Your task is to retype each line of the data below exactly.

Source material Start Marker

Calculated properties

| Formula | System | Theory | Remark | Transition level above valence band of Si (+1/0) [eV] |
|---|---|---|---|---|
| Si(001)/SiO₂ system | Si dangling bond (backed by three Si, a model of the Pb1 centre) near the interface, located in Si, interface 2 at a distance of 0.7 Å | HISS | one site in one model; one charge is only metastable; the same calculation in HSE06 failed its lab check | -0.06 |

Source material End Marker

◆ **Task answer**
Calculated properties

| Formula | System | Theory | Remark | Transition level above valence band of Si (+1/0) [eV] |
|---|---|---|---|---|
| Si(001)/SiO₂ system | Si dangling bond (backed by three Si, a model of the Pb1 centre) near the interface, located in Si, interface 2 at a distance of 0.7 Å | HISS | one site in one model; one charge is only metastable; the same calculation in HSE06 failed its lab check | -0.06 |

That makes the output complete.